= WHAT IS BEING ASKED =
Reproduce, exactly and in full, only the lines below from the one containing "4.26 eV per atom | - |" through the one containing "Li2Mn2O3 | I4/mmm".

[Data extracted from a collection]

☆ ☆ ☆ ☆

compound; space group; case; theory; remark; result
low quartz (SiO₂); -; F at the O position, in the q = +1 charge state; r2SCAN meta-GGA; "such values missed their lab check; the frozen core may make Si's shifts 10 to 20% too large"; "Si 2p XPS binding energy shift from the pristine host (initial-state approximation, one atom 1.7 Å away from the defect center) 2.13 eV; Si 2p XPS binding energy shift from the pristine host (initial-state approximation, one atom 1.8 Å away from the defect center) 2.17 eV; Si 2p XPS binding energy shift from the pristine host (initial-state approximation, one atom 3.6 Å away from the defect center) 0.92 eV"
diamond cubic Si; Fd-3m; Al on Si's site next to Pt on Si's site, charge -1; r2SCAN meta-GGA; "such values missed their lab check; the ground state's spin is unsure; one k-point can split like atoms by about 0.3 eV; the frozen core may make Si's shifts 10 to 20% too large"; "initial-state Si 2p core-level binding-energy shift relative to the perfect crystal (single atom 2.8 Å from the defect center, lower value of the 2 inequivalent sites at that distance) -0.21 eV; Si 2p BE(defective) − BE(pristine), initial state only, single atom, higher-valued of 2 kinds of site at 2.8 Å from the defect centre -0.03 eV; Si 2p XPS binding energy shift from the pristine host (initial-state approximation, one atom 2.9 Å away from the defect center) -0.84 eV; initial-state Si 2p core-level binding-energy shift relative to the perfect crystal, averaged over 2 atoms 3.1 Å from the defect center -0.68 eV; Si 2p XPS binding energy shift from the pristine host (initial-state approximation, one atom 3.2 Å away from the defect center) -0.83 eV; Si 2p XPS binding energy shift from the pristine host (initial-state approximation, one atom 3.8 Å away from the defect center) -0.16 eV"
4H-SiC; P63mc; Mg on Si's site next to interstitial H, 4H polytype, charge -1, on the Si site with 4 C at 1.88 to 1.89 Å; r2SCAN meta-GGA; such values missed their lab check; "initial-state Si 2p core-level binding-energy shift relative to the perfect crystal, averaged over 2 atoms 3.1 Å from the defect center -0.61 eV; initial-state ΔE_B(Si 2p) w.r.t. perfect crystal (avg. of 2 atoms at r = 3.3 Å from defect center, lower-valued of 2 site types at this r) -0.62 eV; Si 2p BE(defective) − BE(pristine), initial state only, single atom, higher-valued of 2 kinds of site at 3.3 Å from the defect centre -0.53 eV; initial-state C 1s core-level binding-energy shift relative to the perfect crystal, averaged over 2 atoms 3.3 Å from the defect center -0.26 eV; C 1s XPS binding energy shift from the pristine host (initial-state approximation, one atom 3.5 Å away from the defect center) -0.19 eV; initial-state Si 2p core-level binding-energy shift relative to the perfect crystal, averaged over 2 atoms 3.5 Å from the defect center -0.58 eV"
orthorhombic Si₂N₂O; Cmc2₁, No. 36; C-vacancy pair (C_N–V_O), in the q = +1 charge state; r2SCAN meta-GGA; "such values missed their lab check; the frozen core may make Si's shifts 10 to 20% too large"; "Si 2p XPS binding energy shift from the pristine host (initial-state approximation, one atom 1.3 Å away from the defect center) -0.07 eV; initial-state Si 2p core-level binding-energy shift relative to the perfect crystal, averaged over 2 atoms 2.6 Å from the defect center -0.19 eV; Si 2p XPS binding energy shift from the pristine host (initial-state approximation, one atom 3.5 Å away from the defect center) 1.45 eV; Si 2p XPS binding energy shift from the pristine host (initial-state approximation, one atom 4.2 Å away from the defect center) 0.86 eV; Si 2p XPS binding energy shift from the pristine host (initial-state approximation, one atom 4.8 Å away from the defect center) 0.86 eV"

Computed values

| crystal | symmetry | case | theory | result | experiment |
|---|---|---|---|---|---|
| SrCrO3 | Pm-3m | - | r2SCAN+U | largest local moment 1.62 Bohr magnetons; J_s 0.00 T; min(E_non-FM) − E_FM -83.3 meV per magnetic atom | SrCrO3 (tetragonal perovskite, P4/mmm): ordered moment = 0.8 μB (for Cr, minority tetragonal phase) |
| MnInGaO4 | R3m | - | r2SCAN+U+rVV10 | calculated energy gap 0.74 eV | - |
| Sn2P2S6 | C2/c | - | r2SCAN+rVV10 | ΔE_f -0.41 eV per atom | - |
| CrTiTaO6 | Cm | - | r2SCAN meta-GGA | ΔE_f -2.99 eV per atom | - |
| RbTaF6 | P63/mmc | - | DFT (PBE) | crystallographic density D_x 2.90 g cm⁻³; energy relative to the most stable decomposition products -69 meV per atom; crystal binding energy relative to isolated atoms 5.27 eV per atom | - |
| SrCa2Zr2O7 | Cmc21 | compare: mixture | DFT (PBE) | band-gap energy calculated with the Perdew–Burke–Ernzerhof functional 3.85 eV | - |
| CuCoMnF6 | Pc | - | r2SCAN+U | cell volume per atom 12.0 Å3/atom | - |
| Hf3TeSe2S3 | Cm | - | r2SCAN+rVV10 | cell volume per atom 25.9 Å3/atom | - |
| Os2VAl | Fm-3m | - | r2SCAN meta-GGA | calculated energy gap 0.00 eV | - |
| Hg3GeO2F6 | P-3m1 | - | HSE06 hybrid DFT | calculated energy gap 3.57 eV | - |
| TiP-type HfAs | - | - | r2SCAN meta-GGA | cell volume per atom 19.8 Å3/atom | - |
| FeTi(BO3)2 | P-3 | - | r2SCAN+U | cell volume per atom 11.1 Å3/atom | - |
| MgIr2Be2 | I4/mmm | - | r2SCAN meta-GGA | ΔE_f -0.36 eV per atom | - |
| SrMo2O4 | I41/amd | - | r2SCAN+U | cell volume per atom 14.5 Å3/atom | - |
| AgMn2FeS4 | I-42m | - | HSE06 hybrid DFT | ΔE_f -0.86 eV per atom | - |
| W2Co3Si | P63/mmc | - | DFT (PBE) | net magnetic moment μ 0.00 μB/atom | - |
| HfMoSb4 | Cm | - | r2SCAN meta-GGA | net magnetic moment μ 0.00 μB/atom | - |
| GeOS | R-3 | - | r2SCAN meta-GGA | crystallographic density D_x 3.27 g cm⁻³; energy relative to the most stable decomposition products 72 meV per atom; crystal binding energy relative to isolated atoms 4.26 eV per atom | - |
| NaHfTaWO8 | I-4 | - | DD-r2SCANH with spin-orbit coupling | calculated energy gap 5.76 eV | - |
| K2VO2(AsO4) | P1 | - | G0W0 from r2SCAN | calculated E_g,dir − E_g (G0W0, no excitonic effects) 0.01 eV | - |
| CaBi2I4 | P21/m | - | r2SCAN+rVV10 | cell volume per atom 41.3 Å3/atom | - |
| NaMnO2 | I41/amd | - | r2SCAN+U | crystallographic density D_x 4.39 g cm⁻³; energy relative to the most stable decomposition products 120 meV per atom; N(E_F) 0.06 per eV per atom | NaMnO2 (β, Pmmn): density = 4.2 g/cm³ |
| K4Ta3O8(OH)2 | Amm2 | - | r2SCAN meta-GGA | cell volume per atom 12.1 Å3/atom | - |
| CuAlP2S6 | P-31c | - | r2SCAN+rVV10 | cell volume per atom 19.1 Å3/atom | - |
| Mg(OH)2·H2O | Cc | - | r2SCAN+D3 | net magnetic moment μ 0.00 μB/atom | - |
| ThV2O6 | C2/m | - | r2SCAN meta-GGA | calculated min. direct gap 0.94 eV | - |
| AlOF | P-3 | - | DFT (PBE) | ΔE_f -3.17 eV per atom | - |
| MnTe | Cm | - | r2SCAN meta-GGA | largest local moment 4.37 Bohr magnetons; J_s 0.00 T; min(E_non-FM) − E_FM -116.1 meV per magnetic atom | MnTe (NiAs type, P63/mmc): ordered moment = 5 μB (for Mn) |
| CuFeO(SO4) | C2/c | - | r2SCAN+U | crystallographic density D_x 4.28 g cm⁻³ | - |
| Li2Mn2O3 | I4/mmm | - | r2SCAN meta-GGA | calculated energy gap 0.00 eV | - |
| chalcopyrite CuInS2 | I-42d | - | r2SCAN+rVV10 | rigidity modulus 26 GPa; modulus of elasticity 71 GPa | - |
| W2HI5 | Amm2 | - | r2SCAN+U+rVV10 | largest local moment 1.10 Bohr magnetons; J_s 0.00 T; min(E_non-FM) − E_FM -446.5 meV per magnetic atom | - |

Simulation summary

According to DFT-PBEsol, trigonal TiSb2Rh9 (space group P-3m1) (using the TiV2Rh9 cell parameters) has a lowest optical phonon frequency at Γ (imaginary shown as negative) of 99.45 cm⁻¹.
According to hybrid DFT (HSE06), cubic V6RhGa (space group Pm-3) has a calculated band gap E_g of 0.00 eV.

Calculated properties

When Ge4HfSi4Ti2Zr (C222) (ε_[010] = +0.75%, uniaxial) is calculated with DFT (r2SCAN), the average DOS within approximately ±0.4 eV of the Fermi level is 0.336 states/eV per atom, the strain energy is 0.763 meV per atom and the σ (uniaxial, tension positive) is 2.425 GPa. We ran DFT (PBEsol) on FeS8Ta4 (F-43m) and found that its average DOS within approximately ±0.4 eV of the Fermi level is 0.606 states/eV per atom, its DOS spin polarization near EF is -51.98 % and its maximum local spin moment is 3.148 μB. When MoRu11 (Pmm2) is calculated with rVV10, the average DOS within approximately ±0.4 eV of the Fermi level is 0.905 states/eV per atom. We ran GFN1-xTB (tight binding) on AlAs2B3N6 (P3m1) (under an applied pressure of 2 GPa) and found that its average DOS within approximately ±0.4 eV of the Fermi level is 0.223 states/eV per atom. We ran DFT (PBE) on BiPb11 (Pmm2) (remark: doubtful) and found that its average DOS within approximately ±0.4 eV of the Fermi level is 0.464 states/eV per atom. We ran PBE+D3(BJ) on CaFe2O8Sb2Sr2 (I4/mmm) and found that its average DOS within approximately ±0.4 eV of the Fermi level is 0.295 states/eV per atom, its DOS spin polarization near EF is -50.38 % and its maximum local spin moment is 2.160 μB. When Hf3N6TaTi2 (C2/m) is calculated with DFT (r2SCAN), the average DOS within approximately ±0.4 eV of the Fermi level is 0.411 states/eV per atom. When ordered W0.375Mo0.625N (Cm) ((001) in-plane biaxial strain of +2%) is calculated with DFT (r2SCAN), the average DOS within approximately ±0.4 eV of the Fermi level is 0.349 states/eV per atom. We ran PBE+D3(BJ) on Ge3HMg5 (I4/mcm) and found that its average DOS within approximately ±0.4 eV of the Fermi level is 0.233 states/eV per atom. We ran rev-vdW-DF2 on Mo2SeTe7W2 (Pm) (+2% biaxial strain in (001), no Poisson relaxation) and found that its average DOS within approximately ±0.4 eV of the Fermi level is 0.328 states/eV per atom. When CrFeNi2 (Pmmm) (+1.6% biaxial strain in the (001) plane) is calculated with DFT (PBE), the average DOS within approximately ±0.4 eV of the Fermi level is 1.061 states/eV per atom, the maximum local spin moment is 2.569 μB, the strain energy is 6.673 meV per atom and the average in-plane stress (tensile positive) is 6.141 GPa. When Nb3O8W (P2/m) (under an applied pressure of 5 GPa) is calculated with DFT (PBE), the average DOS within approximately ±0.4 eV of the Fermi level is 0.441 states/eV per atom. We ran DFT (PBE) on Co4Fe7Ni3 (P4/mmm) (ε_[001] = +1%, uniaxial) and found that its average DOS within approximately ±0.4 eV of the Fermi level is 0.941 states/eV per atom, its DOS spin polarization near EF is -61.48 %, its maximum local spin moment is 2.783 μB, its strain energy is 0.203 meV per atom and its σ (uniaxial, tension positive) is 0.395 GPa. When Ge2Si5C5 (Cm) (+2.25% shear strain between [010] and [100]) is calculated with rVV10, the average DOS within approximately ±0.4 eV of the Fermi level is 0.140 states/eV per atom, the strain energy is 0.089 meV per atom and the stress in shear is 0.067 GPa. We ran vdW-DF-cx on Sb3B5N8 (Pmm2) (on the lattice of Al3B5N8) and found that its average DOS within approximately ±0.4 eV of the Fermi level is 0.244 states/eV per atom. We ran DFT (PBEsol) on Fe2Ga4Ge4MoW (I-42m) and found that its average DOS within approximately ±0.4 eV of the Fermi level is 0.616 states/eV per atom, its DOS spin polarization near EF is -25.17 % and its maximum local spin moment is 1.745 μB.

Compound; Symmetry; System; Theory; Result
Y6RhTe2; No. 62; (101)-oriented surface, outermost layer Y, subsurface 2 Y; r²SCAN+rVV10; outward relaxation of surface Y atoms relative to the slab center -0.09 Å
BaSr2ZnO4; Cmcm; (001) surface, ending in half a plane of BaZnO over O; r²SCAN; "outward relaxation of surface Zn atoms relative to the slab center -0.14 Å; outward relaxation of surface O atoms relative to the slab center 0.05 Å; outward relaxation of surface Ba atoms relative to the slab center -0.48 Å"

☆ ☆ ☆ ☆

= OUTPUT OF THE TASK =
| GeOS | R-3 | - | r2SCAN meta-GGA | crystallographic density D_x 3.27 g cm⁻³; energy relative to the most stable decomposition products 72 meV per atom; crystal binding energy relative to isolated atoms 4.26 eV per atom | - |
| NaHfTaWO8 | I-4 | - | DD-r2SCANH with spin-orbit coupling | calculated energy gap 5.76 eV | - |
| K2VO2(AsO4) | P1 | - | G0W0 from r2SCAN | calculated E_g,dir − E_g (G0W0, no excitonic effects) 0.01 eV | - |
| CaBi2I4 | P21/m | - | r2SCAN+rVV10 | cell volume per atom 41.3 Å3/atom | - |
| NaMnO2 | I41/amd | - | r2SCAN+U | crystallographic density D_x 4.39 g cm⁻³; energy relative to the most stable decomposition products 120 meV per atom; N(E_F) 0.06 per eV per atom | NaMnO2 (β, Pmmn): density = 4.2 g/cm³ |
| K4Ta3O8(OH)2 | Amm2 | - | r2SCAN meta-GGA | cell volume per atom 12.1 Å3/atom | - |
| CuAlP2S6 | P-31c | - | r2SCAN+rVV10 | cell volume per atom 19.1 Å3/atom | - |
| Mg(OH)2·H2O | Cc | - | r2SCAN+D3 | net magnetic moment μ 0.00 μB/atom | - |
| ThV2O6 | C2/m | - | r2SCAN meta-GGA | calculated min. direct gap 0.94 eV | - |
| AlOF | P-3 | - | DFT (PBE) | ΔE_f -3.17 eV per atom | - |
| MnTe | Cm | - | r2SCAN meta-GGA | largest local moment 4.37 Bohr magnetons; J_s 0.00 T; min(E_non-FM) − E_FM -116.1 meV per magnetic atom | MnTe (NiAs type, P63/mmc): ordered moment = 5 μB (for Mn) |
| CuFeO(SO4) | C2/c | - | r2SCAN+U | crystallographic density D_x 4.28 g cm⁻³ | - |
| Li2Mn2O3 | I4/mmm | - | r2SCAN meta-GGA | calculated energy gap 0.00 eV | - |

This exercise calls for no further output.